### YOUR ASSIGNMENT
Both the line below containing "## Pt1 Ru2 Ti1 (space group #123)" and the line containing "negative): 102.0 cm^-1", along with every line between them, should be repeated exactly; no other line belongs in the answer.

### DATA FOR REVIEW

* * * * * * * * *

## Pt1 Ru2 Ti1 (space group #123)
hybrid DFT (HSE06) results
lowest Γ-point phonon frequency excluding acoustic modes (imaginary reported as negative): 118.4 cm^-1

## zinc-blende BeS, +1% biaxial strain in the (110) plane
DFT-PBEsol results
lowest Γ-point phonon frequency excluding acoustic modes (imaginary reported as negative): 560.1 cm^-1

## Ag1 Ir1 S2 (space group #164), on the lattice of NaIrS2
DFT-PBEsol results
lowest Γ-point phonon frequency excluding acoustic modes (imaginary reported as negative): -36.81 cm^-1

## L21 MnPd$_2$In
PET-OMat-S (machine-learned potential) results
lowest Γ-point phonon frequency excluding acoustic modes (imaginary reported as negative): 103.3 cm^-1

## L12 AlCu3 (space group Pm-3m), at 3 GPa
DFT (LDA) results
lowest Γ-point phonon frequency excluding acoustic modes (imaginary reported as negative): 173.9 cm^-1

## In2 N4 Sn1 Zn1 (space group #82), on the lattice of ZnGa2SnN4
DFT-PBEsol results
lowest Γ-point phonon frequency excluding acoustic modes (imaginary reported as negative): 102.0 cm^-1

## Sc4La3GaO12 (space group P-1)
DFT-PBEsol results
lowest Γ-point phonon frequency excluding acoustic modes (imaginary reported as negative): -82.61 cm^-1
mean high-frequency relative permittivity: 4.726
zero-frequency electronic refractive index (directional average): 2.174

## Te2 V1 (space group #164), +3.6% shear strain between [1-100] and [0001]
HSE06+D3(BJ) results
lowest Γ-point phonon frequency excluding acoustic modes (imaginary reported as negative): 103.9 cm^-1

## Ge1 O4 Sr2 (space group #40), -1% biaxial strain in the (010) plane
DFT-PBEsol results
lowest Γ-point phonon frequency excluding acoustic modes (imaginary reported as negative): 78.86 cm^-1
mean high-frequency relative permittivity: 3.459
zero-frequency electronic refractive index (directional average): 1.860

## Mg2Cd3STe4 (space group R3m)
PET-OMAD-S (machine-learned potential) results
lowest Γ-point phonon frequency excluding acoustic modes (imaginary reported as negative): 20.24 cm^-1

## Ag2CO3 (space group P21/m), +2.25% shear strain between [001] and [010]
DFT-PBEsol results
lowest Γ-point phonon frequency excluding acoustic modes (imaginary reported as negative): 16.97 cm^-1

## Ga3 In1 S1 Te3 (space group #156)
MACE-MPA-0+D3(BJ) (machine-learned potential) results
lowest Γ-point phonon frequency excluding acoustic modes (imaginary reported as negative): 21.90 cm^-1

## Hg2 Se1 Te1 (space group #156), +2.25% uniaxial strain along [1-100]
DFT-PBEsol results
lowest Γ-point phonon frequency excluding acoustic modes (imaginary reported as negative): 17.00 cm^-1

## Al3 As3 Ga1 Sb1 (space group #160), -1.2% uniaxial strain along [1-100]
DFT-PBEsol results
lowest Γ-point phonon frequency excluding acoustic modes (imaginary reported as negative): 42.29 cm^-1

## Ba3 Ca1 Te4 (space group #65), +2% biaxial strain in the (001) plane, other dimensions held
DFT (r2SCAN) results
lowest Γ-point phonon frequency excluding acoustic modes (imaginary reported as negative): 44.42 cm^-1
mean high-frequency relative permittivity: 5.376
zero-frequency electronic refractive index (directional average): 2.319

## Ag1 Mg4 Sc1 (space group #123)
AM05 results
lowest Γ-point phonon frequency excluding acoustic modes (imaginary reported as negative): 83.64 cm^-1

* * * * * * * * *

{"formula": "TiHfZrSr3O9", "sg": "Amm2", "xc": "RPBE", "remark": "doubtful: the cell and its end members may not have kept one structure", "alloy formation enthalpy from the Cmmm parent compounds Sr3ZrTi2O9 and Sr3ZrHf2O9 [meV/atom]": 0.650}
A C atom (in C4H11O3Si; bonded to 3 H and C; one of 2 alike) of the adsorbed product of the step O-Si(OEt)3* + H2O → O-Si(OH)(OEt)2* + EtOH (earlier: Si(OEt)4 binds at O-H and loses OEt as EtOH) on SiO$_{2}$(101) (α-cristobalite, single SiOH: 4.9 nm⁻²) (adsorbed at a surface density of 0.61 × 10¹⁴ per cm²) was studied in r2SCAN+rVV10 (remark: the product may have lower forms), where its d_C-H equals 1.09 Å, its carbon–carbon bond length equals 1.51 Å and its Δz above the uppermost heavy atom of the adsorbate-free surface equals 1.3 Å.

* * * * * * * * *

### RESPONSE AREA
## Pt1 Ru2 Ti1 (space group #123)
hybrid DFT (HSE06) results
lowest Γ-point phonon frequency excluding acoustic modes (imaginary reported as negative): 118.4 cm^-1

## zinc-blende BeS, +1% biaxial strain in the (110) plane
DFT-PBEsol results
lowest Γ-point phonon frequency excluding acoustic modes (imaginary reported as negative): 560.1 cm^-1

## Ag1 Ir1 S2 (space group #164), on the lattice of NaIrS2
DFT-PBEsol results
lowest Γ-point phonon frequency excluding acoustic modes (imaginary reported as negative): -36.81 cm^-1

## L21 MnPd$_2$In
PET-OMat-S (machine-learned potential) results
lowest Γ-point phonon frequency excluding acoustic modes (imaginary reported as negative): 103.3 cm^-1

## L12 AlCu3 (space group Pm-3m), at 3 GPa
DFT (LDA) results
lowest Γ-point phonon frequency excluding acoustic modes (imaginary reported as negative): 173.9 cm^-1

## In2 N4 Sn1 Zn1 (space group #82), on the lattice of ZnGa2SnN4
DFT-PBEsol results
lowest Γ-point phonon frequency excluding acoustic modes (imaginary reported as negative): 102.0 cm^-1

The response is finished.